Problem:
The answer is a stretch of the material below, returned exactly: the line containing "Ni -5.684 1.686 32.442", the line containing "Si -1.608 0.915 34.173", and all lines between.

Input for this task:
Relaxed structures: Pnma Ni2Si(101) on R3m MoS2(0001)

3 cells of Ni2Si(101) on 11 of MoS2(0001), with [10-1] along [41-50]; the film is strained by +4.4% and −2.8% in the plane and −0.5% along its normal. The learned potential PET-MAD placed the film on the substrate, for up to three pairs of terminations. DFT then relaxed up to 6 Å on each side of the interface, with the rest of the substrate held and the rest of the film rigid, and the same atoms of each slab alone.

The strained slab of Pnma Ni2Si(101) alone (72 Ni and 36 Si atoms), relaxed in r2SCAN+rVV10:
108
Lattice="-1.5888 8.2555 0 -11.1214 -2.7519 0 0 0 24" pbc="T T F"
Ni -8.601 0.63 6.662
Ni -4.894 1.547 6.662
Ni -1.187 2.464 6.662
Si -11.315 4.734 6.856
Si -7.607 5.651 6.856
Si -3.9 6.568 6.856
Ni -10.778 1.654 7.064
Ni -7.071 2.571 7.064
Ni -3.363 3.488 7.064
Ni -9.194 4.003 7.065
Ni -5.487 4.921 7.065
Ni -1.78 5.838 7.065
Ni -8.142 -1.853 7.292
Ni -4.435 -0.935 7.292
Ni -0.728 -0.018 7.292
Si -10.261 -0.733 7.358
Si -6.554 0.185 7.358
Si -2.847 1.102 7.358
Si -8.915 2.133 8.344
Si -5.208 3.05 8.344
Si -1.501 3.967 8.344
Ni -11.007 3.398 8.749
Ni -7.3 4.315 8.749
Ni -3.593 5.233 8.749
Ni -9.98 -2.343 9.021
Ni -6.273 -1.425 9.021
Ni -2.566 -0.508 9.021
Ni -8.468 -0.091 9.003
Ni -4.761 0.826 9.003
Ni -1.053 1.743 9.003
Si -9.435 5.091 9.234
Si -5.728 6.009 9.234
Si -2.021 6.926 9.234
Ni -10.647 1.079 9.588
Ni -6.94 1.996 9.588
Ni -3.232 2.913 9.588
Ni -9.065 3.171 10.439
Ni -5.358 4.089 10.439
Ni -1.651 5.006 10.439
Si -10.255 -0.833 10.715
Si -6.548 0.085 10.715
Si -2.841 1.002 10.715
Ni -8.121 -1.639 10.93
Ni -4.414 -0.722 10.93
Ni -0.707 0.195 10.93
Ni -11.243 4.321 11.008
Ni -7.536 5.239 11.008
Ni -3.829 6.156 11.008
Ni -8.67 0.824 11.31
Ni -4.963 1.741 11.31
Ni -1.256 2.659 11.31
Si -10.799 2.106 11.612
Si -7.092 3.024 11.612
Si -3.385 3.941 11.612
Si -9.417 4.901 12.384
Si -5.71 5.818 12.384
Si -2.003 6.735 12.384
Ni -9.94 -2.134 12.673
Ni -6.233 -1.217 12.673
Ni -2.526 -0.3 12.673
Ni -10.499 0.34 13.046
Ni -6.792 1.257 13.046
Ni -3.085 2.174 13.046
Ni -8.967 2.632 12.975
Ni -5.26 3.55 12.975
Ni -1.553 4.467 12.975
Si -8.36 -0.465 13.239
Si -4.653 0.452 13.239
Si -0.946 1.369 13.239
Ni -11.144 3.784 13.53
Ni -7.437 4.702 13.53
Ni -3.73 5.619 13.53
Ni -9.542 5.927 14.419
Ni -5.835 6.844 14.419
Ni -2.127 7.762 14.419
Si -10.761 1.875 14.765
Si -7.053 2.793 14.765
Si -3.346 3.71 14.765
Ni -8.63 1.059 14.928
Ni -4.922 1.977 14.928
Ni -1.215 2.894 14.928
Ni -10.137 -1.178 14.958
Ni -6.429 -0.261 14.958
Ni -2.722 0.656 14.958
Ni -9.191 3.602 15.18
Ni -5.484 4.52 15.18
Ni -1.776 5.437 15.18
Si -11.267 4.829 15.618
Si -7.56 5.746 15.618
Si -3.852 6.663 15.618
Si -8.327 -0.535 16.592
Si -4.62 0.383 16.592
Si -0.913 1.3 16.592
Ni -10.461 0.542 16.7
Ni -6.754 1.46 16.7
Ni -3.047 2.377 16.7
Ni -11 2.971 16.895
Ni -7.293 3.889 16.895
Ni -3.586 4.806 16.895
Ni -9.404 5.307 16.917
Ni -5.697 6.224 16.917
Ni -1.99 7.141 16.917
Si -8.88 2.251 17.078
Si -5.173 3.169 17.078
Si -1.466 4.086 17.078
Ni -9.981 -1.924 17.294
Ni -6.274 -1.006 17.294
Ni -2.567 -0.089 17.294

The interface (44 Mo, 72 Ni, 88 S and 36 Si atoms), relaxed in r2SCAN+rVV10:
240
Lattice="-1.5888 8.2555 0 -11.1214 -2.7519 0 0 0 48" pbc="T T F"
S -9.535 -1.825 6.827
S -11.123 0.927 6.827
S -7.946 0.927 6.827
S -4.768 0.927 6.827
S -1.591 0.927 6.827
S -9.535 3.678 6.827
S -6.357 3.678 6.827
S -3.18 3.678 6.827
S -7.946 6.43 6.827
S -4.768 6.43 6.827
S -1.591 6.43 6.827
Mo -9.535 0.009 8.382
Mo -6.358 0.009 8.382
Mo -3.18 0.009 8.382
Mo -0.003 0.009 8.382
Mo -11.124 2.76 8.382
Mo -7.946 2.76 8.382
Mo -4.769 2.76 8.382
Mo -1.591 2.76 8.382
Mo -9.535 5.512 8.382
Mo -6.358 5.512 8.382
Mo -3.18 5.512 8.382
S -9.535 -1.824 9.936
S -11.123 0.928 9.936
S -7.946 0.927 9.936
S -4.768 0.928 9.936
S -1.591 0.927 9.936
S -9.535 3.679 9.936
S -6.357 3.679 9.936
S -3.179 3.679 9.936
S -7.946 6.431 9.936
S -4.768 6.431 9.936
S -1.591 6.431 9.936
S -9.533 0 12.97
S -6.355 0 12.97
S -3.178 0 12.97
S 0 0 12.97
S -11.121 2.752 12.97
S -7.944 2.752 12.97
S -4.766 2.752 12.97
S -1.589 2.752 12.97
S -9.533 5.504 12.97
S -6.355 5.504 12.97
S -3.178 5.504 12.97
Mo -11.121 -0.917 14.525
Mo -7.944 -0.917 14.525
Mo -4.766 -0.917 14.525
Mo -9.533 1.835 14.525
Mo -6.355 1.835 14.525
Mo -3.178 1.835 14.525
Mo -11.121 4.586 14.525
Mo -7.944 4.586 14.525
Mo -4.766 4.586 14.525
Mo -1.589 4.586 14.525
Mo -3.178 7.338 14.525
S -9.533 0 16.08
S -6.355 0 16.08
S -3.178 0 16.08
S 0 0 16.08
S -11.121 2.752 16.08
S -7.944 2.752 16.08
S -4.766 2.752 16.08
S -1.589 2.752 16.08
S -9.533 5.504 16.08
S -6.355 5.504 16.08
S -3.178 5.504 16.08
S -11.121 -0.917 19.173
S -7.944 -0.917 19.173
S -4.766 -0.917 19.173
S -9.533 1.835 19.173
S -6.355 1.835 19.173
S -3.178 1.835 19.173
S -11.121 4.586 19.173
S -7.944 4.586 19.173
S -4.766 4.586 19.173
S -1.589 4.586 19.173
S -3.178 7.338 19.173
Mo -9.533 -1.835 20.727
Mo -11.122 0.917 20.727
Mo -7.944 0.917 20.727
Mo -4.766 0.917 20.727
Mo -1.589 0.917 20.727
Mo -9.533 3.669 20.727
Mo -6.355 3.669 20.727
Mo -3.178 3.669 20.727
Mo -7.944 6.421 20.727
Mo -4.766 6.421 20.727
Mo -1.589 6.421 20.727
S -11.121 -0.917 22.283
S -7.944 -0.917 22.283
S -4.766 -0.917 22.283
S -9.533 1.835 22.283
S -6.355 1.835 22.283
S -3.178 1.835 22.283
S -11.121 4.586 22.283
S -7.944 4.586 22.283
S -4.766 4.586 22.283
S -1.589 4.586 22.283
S -3.178 7.338 22.283
S -1.584 0.941 25.191
S -4.781 0.95 25.234
S -3.179 3.719 25.221
S -9.523 -1.811 25.27
S -11.075 0.96 25.313
S -7.933 0.955 25.336
S -6.418 3.722 25.319
S -7.953 6.449 25.309
S -4.807 6.42 25.259
S -1.574 6.389 25.297
S -9.572 3.67 25.355
Mo -3.171 0.022 26.753
Mo -0.026 0.003 26.77
Mo -4.749 2.791 26.77
Mo -1.587 2.772 26.763
Mo -9.556 5.527 26.848
Mo -3.216 5.538 26.82
Mo -9.525 -0.009 26.864
Mo -6.317 0.028 26.85
Mo -11.143 2.755 26.934
Mo -7.984 2.785 26.904
Mo -6.37 5.573 26.878
S -1.607 0.939 28.272
S -3.155 3.698 28.317
S -9.613 -1.89 28.383
S -7.883 0.921 28.422
S -4.642 1.002 28.359
S -6.325 3.68 28.382
S -1.68 6.459 28.432
S -11.133 0.813 28.452
S -9.588 3.767 28.524
S -7.995 6.459 28.46
S -4.775 6.527 28.464
Ni -4.044 1.445 30.433
Ni -10.221 -2.326 30.457
Ni -7.422 0.879 30.521
Si -5.904 2.872 30.518
Ni -11.158 0.193 30.601
Ni -8.424 6.548 30.644
Ni -2.113 6.53 30.566
Si -9.523 1.991 30.676
Ni -9.837 4.193 30.717
Ni -4.714 7.245 30.663
Si -2.094 4.225 30.836
Si -1.427 0.637 30.897
Ni -6.248 5.073 30.959
Si -8.907 -0.734 31.099
Si -5.288 -0.218 31.178
Ni -4.137 3.735 31.568
Ni -7.773 2.974 31.679
Ni -11.406 2.354 31.777
Ni -2.054 2.421 32.212
Si -11.841 4.433 32.262
Si -8.176 5.019 32.335
Ni -5.684 1.686 32.442
Si -4.509 5.796 32.402
Ni -9.412 0.874 32.561
Ni -10.216 5.881 32.6
Ni -10.923 -1.287 32.701
Ni -3.537 0.47 32.74
Ni -2.945 7.424 32.747
Ni -7.183 -0.278 32.797
Ni -6.607 6.577 32.858
Ni -2.459 4.932 33.125
Ni -9.715 3.404 33.214
Ni -6.09 4.099 33.237
Si -11.482 0.86 33.466
Si -3.932 2.719 33.547
Si -7.653 1.887 33.639
Si -9.045 -0.882 34.236
Si -1.608 0.915 34.173
Si -5.31 0.058 34.253
Ni -12.147 5.195 34.427
Ni -8.519 6.082 34.456
Ni -4.758 7.008 34.497
Ni -11.681 2.701 34.837
Ni -2.091 3.137 34.841
Ni -9.543 1.368 34.894
Ni -5.76 2.27 34.892
Ni -4.231 4.553 34.911
Ni -7.937 3.663 34.971
Si -6.366 5.407 35.132
Si -2.641 6.323 35.081
Si -10.087 4.47 35.181
Ni -11.025 -0.733 35.363
Ni -7.308 0.188 35.376
Ni -3.567 1.099 35.371
Ni -8.846 -1.851 36.318
Ni -5.139 -0.934 36.318
Ni -1.432 -0.017 36.318
Si -11.383 1.201 36.606
Si -7.676 2.118 36.606
Si -3.969 3.036 36.606
Ni -9.807 2.928 36.809
Ni -6.1 3.845 36.809
Ni -11.95 4.332 36.821
Ni -2.393 4.762 36.809
Ni -8.242 5.25 36.821
Ni -4.535 6.167 36.821
Ni -9.264 0.482 37.156
Ni -5.557 1.399 37.156
Ni -1.85 2.317 37.156
Si -10.822 -1.706 37.453
Si -7.114 -0.788 37.453
Si -3.407 0.129 37.453
Si -10.073 4.741 38.187
Si -6.366 5.658 38.187
Si -2.659 6.576 38.187
Ni -11.712 2.538 38.512
Ni -8.005 3.455 38.512
Ni -4.298 4.372 38.512
Ni -8.945 -1.288 38.808
Ni -5.238 -0.37 38.808
Ni -1.531 0.547 38.808
Ni -11.147 -0.01 38.908
Ni -7.44 0.907 38.908
Ni -3.733 1.825 38.908
Si -9.574 1.696 39.196
Si -5.867 2.614 39.196
Si -2.159 3.531 39.196
Ni -12.05 4.954 39.295
Ni -8.343 5.871 39.295
Ni -4.636 6.788 39.295
Ni -9.991 3.632 40.222
Ni -6.284 4.549 40.222
Ni -2.577 5.466 40.222
Si -10.863 -1.497 40.744
Si -7.156 -0.58 40.744
Si -3.449 0.337 40.744
Ni -11.491 1.552 40.746
Ni -7.784 2.47 40.746
Ni -4.077 3.387 40.746
Ni -9.286 0.143 40.769
Ni -5.578 1.061 40.769
Ni -1.871 1.978 40.769
Ni -10.28 5.901 40.994
Ni -6.573 6.818 40.994
Ni -2.866 7.735 40.994
Si -11.972 3.764 41.262
Si -8.264 4.681 41.262
Si -4.557 5.599 41.262

The strained slab of Pnma Ni2Si(101) alone (72 Ni and 36 Si atoms), relaxed in r2SCAN+rVV10:
108
Lattice="-1.5888 8.2555 0 -11.1214 -2.7519 0 0 0 24" pbc="T T F"
Si -9.572 1.963 6.569
Si -5.865 2.88 6.569
Si -2.158 3.796 6.569
Ni -11.229 -0.124 6.782
Ni -7.523 0.794 6.782
Ni -3.815 1.711 6.782
Si -9.066 -0.957 6.941
Si -5.359 -0.039 6.94
Si -1.652 0.878 6.94
Ni -10.649 -2.578 7.014
Ni -6.942 -1.66 7.014
Ni -3.235 -0.743 7.013
Ni -10.03 4.15 7.071
Ni -6.323 5.066 7.071
Ni -2.616 5.984 7.071
Ni -11.546 2.086 7.631
Ni -7.839 3.004 7.631
Ni -4.132 3.921 7.632
Ni -9.441 0.805 8.532
Ni -5.734 1.722 8.532
Ni -2.026 2.64 8.532
Si -11.95 4.085 8.515
Si -8.243 5.002 8.515
Si -4.536 5.919 8.515
Ni -10.369 5.849 8.795
Ni -6.662 6.767 8.794
Ni -2.955 7.684 8.794
Ni -10.967 -1.159 9.02
Ni -7.26 -0.242 9.02
Ni -3.553 0.676 9.02
Ni -9.829 3.264 9.359
Ni -6.122 4.181 9.359
Ni -2.415 5.098 9.359
Si -11.43 1.041 9.639
Si -7.723 1.959 9.639
Si -4.016 2.876 9.64
Si -9.069 -0.847 10.393
Si -5.362 0.07 10.393
Si -1.654 0.988 10.393
Ni -12.218 5.195 10.577
Ni -8.51 6.112 10.577
Ni -4.803 7.029 10.577
Ni -9.533 1.375 11.007
Ni -5.826 2.292 11.007
Ni -2.118 3.209 11.007
Ni -11.696 2.761 11.076
Ni -7.989 3.678 11.076
Ni -4.282 4.596 11.076
Si -10.114 4.516 11.281
Si -6.407 5.434 11.281
Si -2.7 6.351 11.281
Ni -11.047 -0.696 11.548
Ni -7.34 0.221 11.548
Ni -3.633 1.138 11.548
Ni -8.894 -1.821 12.466
Ni -5.187 -0.904 12.466
Ni -1.48 0.014 12.466
Si -11.431 1.231 12.753
Si -7.724 2.148 12.753
Si -4.017 3.066 12.753
Ni -9.855 2.958 12.956
Ni -6.148 3.875 12.956
Ni -11.997 4.363 12.968
Ni -2.441 4.792 12.956
Ni -8.29 5.28 12.968
Ni -4.583 6.197 12.968
Ni -9.312 0.512 13.303
Ni -5.604 1.43 13.303
Ni -1.897 2.347 13.303
Si -10.869 -1.675 13.601
Si -7.162 -0.758 13.601
Si -3.455 0.159 13.601
Si -10.121 4.771 14.334
Si -6.414 5.689 14.334
Si -2.707 6.606 14.334
Ni -11.759 2.568 14.659
Ni -8.052 3.485 14.659
Ni -4.345 4.402 14.659
Ni -8.993 -1.257 14.955
Ni -5.285 -0.34 14.955
Ni -1.578 0.577 14.955
Ni -11.195 0.02 15.055
Ni -7.488 0.938 15.055
Ni -3.781 1.855 15.055
Si -9.621 1.727 15.343
Si -5.914 2.644 15.343
Si -2.207 3.561 15.343
Ni -12.098 4.984 15.442
Ni -8.39 5.901 15.442
Ni -4.683 6.818 15.442
Ni -10.039 3.662 16.369
Ni -6.331 4.579 16.369
Ni -2.624 5.497 16.369
Si -10.911 -1.467 16.891
Si -7.204 -0.55 16.891
Ni -9.333 0.174 16.916
Si -3.497 0.367 16.891
Ni -5.626 1.091 16.916
Ni -11.539 1.582 16.893
Ni -1.919 2.008 16.916
Ni -7.832 2.5 16.893
Ni -4.125 3.417 16.893
Ni -10.328 5.931 17.141
Ni -6.621 6.848 17.141
Ni -2.913 7.766 17.141
Si -12.019 3.794 17.409
Si -8.312 4.712 17.409
Si -4.605 5.629 17.409

The interface (44 Mo, 72 Ni, 88 S and 36 Si atoms), relaxed in r2SCAN+rVV10:
240
Lattice="-1.5888 8.2555 0 -11.1214 -2.7519 0 0 0 48" pbc="T T F"
S -9.535 -1.825 6.613
S -11.123 0.927 6.613
S -7.946 0.927 6.613
S -4.768 0.927 6.613
S -1.591 0.927 6.613
S -9.535 3.678 6.613
S -6.357 3.678 6.613
S -3.18 3.678 6.613
S -7.946 6.43 6.613
S -4.768 6.43 6.613
S -1.591 6.43 6.613
Mo -9.535 0.009 8.167
Mo -6.358 0.009 8.167
Mo -3.18 0.009 8.167
Mo -0.003 0.009 8.167
Mo -11.124 2.76 8.167
Mo -7.946 2.76 8.167
Mo -4.769 2.76 8.167
Mo -1.591 2.76 8.167
Mo -9.535 5.512 8.167
Mo -6.358 5.512 8.167
Mo -3.18 5.512 8.167
S -9.535 -1.824 9.721
S -11.123 0.928 9.721
S -7.946 0.927 9.721
S -4.768 0.928 9.721
S -1.591 0.927 9.721
S -9.535 3.679 9.721
S -6.357 3.679 9.721
S -3.179 3.679 9.721
S -7.946 6.431 9.721
S -4.768 6.431 9.721
S -1.591 6.431 9.721
S -9.533 0 12.756
S -6.355 0 12.756
S -3.178 0 12.756
S 0 0 12.756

Response:
Ni -5.684 1.686 32.442
Si -4.509 5.796 32.402
Ni -9.412 0.874 32.561
Ni -10.216 5.881 32.6
Ni -10.923 -1.287 32.701
Ni -3.537 0.47 32.74
Ni -2.945 7.424 32.747
Ni -7.183 -0.278 32.797
Ni -6.607 6.577 32.858
Ni -2.459 4.932 33.125
Ni -9.715 3.404 33.214
Ni -6.09 4.099 33.237
Si -11.482 0.86 33.466
Si -3.932 2.719 33.547
Si -7.653 1.887 33.639
Si -9.045 -0.882 34.236
Si -1.608 0.915 34.173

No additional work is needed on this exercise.